- [TASK STATEMENT]
Give the count of lines in the data that include the string "potential", with no added remarks.

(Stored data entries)

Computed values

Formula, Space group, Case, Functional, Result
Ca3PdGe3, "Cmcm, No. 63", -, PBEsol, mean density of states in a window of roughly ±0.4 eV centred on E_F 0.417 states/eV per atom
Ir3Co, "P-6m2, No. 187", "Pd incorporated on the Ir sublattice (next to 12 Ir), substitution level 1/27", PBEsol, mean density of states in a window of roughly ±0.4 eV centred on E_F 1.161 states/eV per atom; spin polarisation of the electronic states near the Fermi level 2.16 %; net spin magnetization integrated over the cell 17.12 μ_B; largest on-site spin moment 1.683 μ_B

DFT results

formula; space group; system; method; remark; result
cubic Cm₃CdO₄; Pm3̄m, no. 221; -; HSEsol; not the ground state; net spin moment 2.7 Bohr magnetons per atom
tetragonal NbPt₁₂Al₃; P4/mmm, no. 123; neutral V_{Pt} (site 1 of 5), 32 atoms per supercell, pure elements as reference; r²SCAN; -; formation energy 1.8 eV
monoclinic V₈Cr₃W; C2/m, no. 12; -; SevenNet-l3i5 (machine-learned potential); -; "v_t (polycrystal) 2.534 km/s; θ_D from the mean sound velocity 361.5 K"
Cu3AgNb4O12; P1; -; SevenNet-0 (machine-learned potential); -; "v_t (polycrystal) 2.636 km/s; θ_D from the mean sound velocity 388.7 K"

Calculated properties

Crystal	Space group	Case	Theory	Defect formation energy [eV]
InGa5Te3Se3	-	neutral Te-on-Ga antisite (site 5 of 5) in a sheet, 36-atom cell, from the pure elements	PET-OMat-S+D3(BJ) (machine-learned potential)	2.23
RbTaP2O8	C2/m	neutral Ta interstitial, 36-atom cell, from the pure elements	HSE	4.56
---
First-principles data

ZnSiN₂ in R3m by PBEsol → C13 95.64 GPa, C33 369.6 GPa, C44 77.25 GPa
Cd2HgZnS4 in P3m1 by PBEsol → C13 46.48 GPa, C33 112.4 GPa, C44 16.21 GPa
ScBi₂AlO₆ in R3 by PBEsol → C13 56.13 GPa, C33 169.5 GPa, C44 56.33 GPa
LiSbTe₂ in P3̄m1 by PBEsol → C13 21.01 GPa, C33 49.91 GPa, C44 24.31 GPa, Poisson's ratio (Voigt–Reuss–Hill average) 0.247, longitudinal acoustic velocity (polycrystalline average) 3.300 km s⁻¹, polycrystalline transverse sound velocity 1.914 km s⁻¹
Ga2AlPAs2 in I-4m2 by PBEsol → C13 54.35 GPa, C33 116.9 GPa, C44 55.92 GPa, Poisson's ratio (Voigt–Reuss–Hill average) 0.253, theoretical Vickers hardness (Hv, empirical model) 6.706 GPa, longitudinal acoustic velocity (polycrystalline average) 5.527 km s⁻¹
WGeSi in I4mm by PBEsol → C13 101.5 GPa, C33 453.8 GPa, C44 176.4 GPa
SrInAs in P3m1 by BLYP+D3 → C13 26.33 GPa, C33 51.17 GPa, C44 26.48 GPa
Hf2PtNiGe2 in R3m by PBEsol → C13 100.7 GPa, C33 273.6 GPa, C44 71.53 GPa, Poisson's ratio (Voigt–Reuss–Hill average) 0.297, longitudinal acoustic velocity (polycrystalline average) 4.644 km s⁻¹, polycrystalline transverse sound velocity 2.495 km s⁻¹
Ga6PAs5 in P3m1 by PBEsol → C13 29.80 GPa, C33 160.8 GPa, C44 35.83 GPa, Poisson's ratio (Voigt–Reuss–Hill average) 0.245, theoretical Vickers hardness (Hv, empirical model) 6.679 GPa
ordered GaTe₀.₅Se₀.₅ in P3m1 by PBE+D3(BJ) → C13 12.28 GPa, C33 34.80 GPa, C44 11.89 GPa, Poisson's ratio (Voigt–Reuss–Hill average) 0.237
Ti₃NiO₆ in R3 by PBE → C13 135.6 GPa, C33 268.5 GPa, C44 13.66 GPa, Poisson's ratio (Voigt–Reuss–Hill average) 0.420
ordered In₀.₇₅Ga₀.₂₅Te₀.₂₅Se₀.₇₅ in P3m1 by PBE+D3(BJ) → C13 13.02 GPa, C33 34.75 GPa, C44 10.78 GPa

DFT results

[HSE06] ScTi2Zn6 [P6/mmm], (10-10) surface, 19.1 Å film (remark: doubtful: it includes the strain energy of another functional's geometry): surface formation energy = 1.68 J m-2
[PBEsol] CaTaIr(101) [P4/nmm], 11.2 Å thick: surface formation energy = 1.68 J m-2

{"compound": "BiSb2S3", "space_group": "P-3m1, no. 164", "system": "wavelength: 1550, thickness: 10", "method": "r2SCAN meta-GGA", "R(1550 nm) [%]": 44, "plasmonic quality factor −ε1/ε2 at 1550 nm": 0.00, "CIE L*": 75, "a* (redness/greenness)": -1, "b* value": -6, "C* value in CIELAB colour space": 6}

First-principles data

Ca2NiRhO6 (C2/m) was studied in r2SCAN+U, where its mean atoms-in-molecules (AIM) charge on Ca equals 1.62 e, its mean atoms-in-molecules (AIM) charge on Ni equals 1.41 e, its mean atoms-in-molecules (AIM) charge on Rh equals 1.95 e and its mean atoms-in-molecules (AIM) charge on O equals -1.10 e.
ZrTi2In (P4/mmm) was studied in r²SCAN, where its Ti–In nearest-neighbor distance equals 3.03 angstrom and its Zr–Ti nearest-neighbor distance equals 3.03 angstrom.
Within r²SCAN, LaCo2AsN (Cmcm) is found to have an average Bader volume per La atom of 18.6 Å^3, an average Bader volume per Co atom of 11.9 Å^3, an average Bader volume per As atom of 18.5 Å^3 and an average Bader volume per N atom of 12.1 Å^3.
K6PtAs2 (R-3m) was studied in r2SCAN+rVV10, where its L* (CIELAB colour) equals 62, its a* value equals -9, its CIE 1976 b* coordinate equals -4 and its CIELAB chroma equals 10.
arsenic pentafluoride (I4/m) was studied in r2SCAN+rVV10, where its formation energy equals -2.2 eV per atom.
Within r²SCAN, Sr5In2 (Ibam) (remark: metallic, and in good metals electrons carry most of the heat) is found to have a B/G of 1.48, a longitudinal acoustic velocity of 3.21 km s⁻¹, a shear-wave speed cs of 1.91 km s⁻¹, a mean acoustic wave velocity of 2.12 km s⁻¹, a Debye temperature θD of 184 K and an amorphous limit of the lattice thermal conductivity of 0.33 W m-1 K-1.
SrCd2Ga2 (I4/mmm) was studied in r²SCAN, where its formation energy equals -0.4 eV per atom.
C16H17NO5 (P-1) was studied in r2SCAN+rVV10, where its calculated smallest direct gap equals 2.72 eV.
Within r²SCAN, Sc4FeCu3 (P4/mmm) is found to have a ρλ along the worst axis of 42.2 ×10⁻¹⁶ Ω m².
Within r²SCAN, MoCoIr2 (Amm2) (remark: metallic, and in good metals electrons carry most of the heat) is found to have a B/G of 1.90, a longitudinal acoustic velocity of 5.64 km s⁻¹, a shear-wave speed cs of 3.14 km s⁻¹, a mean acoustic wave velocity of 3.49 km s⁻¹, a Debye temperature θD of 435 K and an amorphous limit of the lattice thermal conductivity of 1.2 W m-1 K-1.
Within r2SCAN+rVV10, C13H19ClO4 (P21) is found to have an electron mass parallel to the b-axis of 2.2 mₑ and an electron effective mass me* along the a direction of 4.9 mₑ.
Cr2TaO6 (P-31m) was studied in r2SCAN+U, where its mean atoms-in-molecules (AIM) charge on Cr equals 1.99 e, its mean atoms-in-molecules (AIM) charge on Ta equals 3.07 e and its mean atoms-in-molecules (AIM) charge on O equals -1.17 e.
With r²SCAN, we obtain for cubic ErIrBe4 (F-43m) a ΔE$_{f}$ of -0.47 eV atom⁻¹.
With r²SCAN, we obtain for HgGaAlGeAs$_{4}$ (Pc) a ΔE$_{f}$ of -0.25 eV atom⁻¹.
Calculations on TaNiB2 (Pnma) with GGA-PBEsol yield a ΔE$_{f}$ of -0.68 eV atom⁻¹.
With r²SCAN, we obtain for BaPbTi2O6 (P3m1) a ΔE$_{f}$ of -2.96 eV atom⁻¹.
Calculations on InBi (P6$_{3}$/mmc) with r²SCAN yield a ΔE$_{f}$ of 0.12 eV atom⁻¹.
--
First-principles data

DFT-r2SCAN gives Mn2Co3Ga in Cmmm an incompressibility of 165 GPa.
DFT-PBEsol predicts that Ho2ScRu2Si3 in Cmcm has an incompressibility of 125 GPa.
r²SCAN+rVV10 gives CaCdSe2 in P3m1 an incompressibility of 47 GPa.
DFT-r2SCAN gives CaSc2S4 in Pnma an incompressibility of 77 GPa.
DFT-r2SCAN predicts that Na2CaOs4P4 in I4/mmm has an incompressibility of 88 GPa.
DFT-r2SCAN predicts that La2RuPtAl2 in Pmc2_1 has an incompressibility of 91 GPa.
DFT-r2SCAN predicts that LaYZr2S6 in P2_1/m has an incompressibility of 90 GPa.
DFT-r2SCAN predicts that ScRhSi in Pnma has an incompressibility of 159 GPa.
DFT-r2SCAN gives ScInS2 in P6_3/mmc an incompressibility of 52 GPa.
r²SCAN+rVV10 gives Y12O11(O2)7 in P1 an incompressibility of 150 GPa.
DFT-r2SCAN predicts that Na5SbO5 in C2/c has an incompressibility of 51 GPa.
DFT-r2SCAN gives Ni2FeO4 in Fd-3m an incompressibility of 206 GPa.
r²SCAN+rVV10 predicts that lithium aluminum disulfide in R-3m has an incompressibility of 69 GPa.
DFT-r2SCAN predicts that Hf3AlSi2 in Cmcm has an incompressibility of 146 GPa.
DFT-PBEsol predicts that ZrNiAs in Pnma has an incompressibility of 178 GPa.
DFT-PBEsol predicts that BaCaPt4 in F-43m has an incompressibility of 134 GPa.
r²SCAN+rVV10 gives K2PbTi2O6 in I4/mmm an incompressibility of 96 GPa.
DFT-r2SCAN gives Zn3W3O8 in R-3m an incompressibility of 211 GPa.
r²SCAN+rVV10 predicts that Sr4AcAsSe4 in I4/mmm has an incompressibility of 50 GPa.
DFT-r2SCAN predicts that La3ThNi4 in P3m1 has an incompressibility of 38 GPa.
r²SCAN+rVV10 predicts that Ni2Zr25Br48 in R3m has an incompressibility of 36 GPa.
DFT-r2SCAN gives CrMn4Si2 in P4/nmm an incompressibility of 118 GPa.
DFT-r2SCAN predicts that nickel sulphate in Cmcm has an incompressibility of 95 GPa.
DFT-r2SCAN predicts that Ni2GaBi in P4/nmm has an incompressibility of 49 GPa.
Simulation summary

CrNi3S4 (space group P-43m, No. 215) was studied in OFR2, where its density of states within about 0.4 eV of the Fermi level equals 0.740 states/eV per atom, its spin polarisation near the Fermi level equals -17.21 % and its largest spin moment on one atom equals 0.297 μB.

- [ANSWER SECTION]
3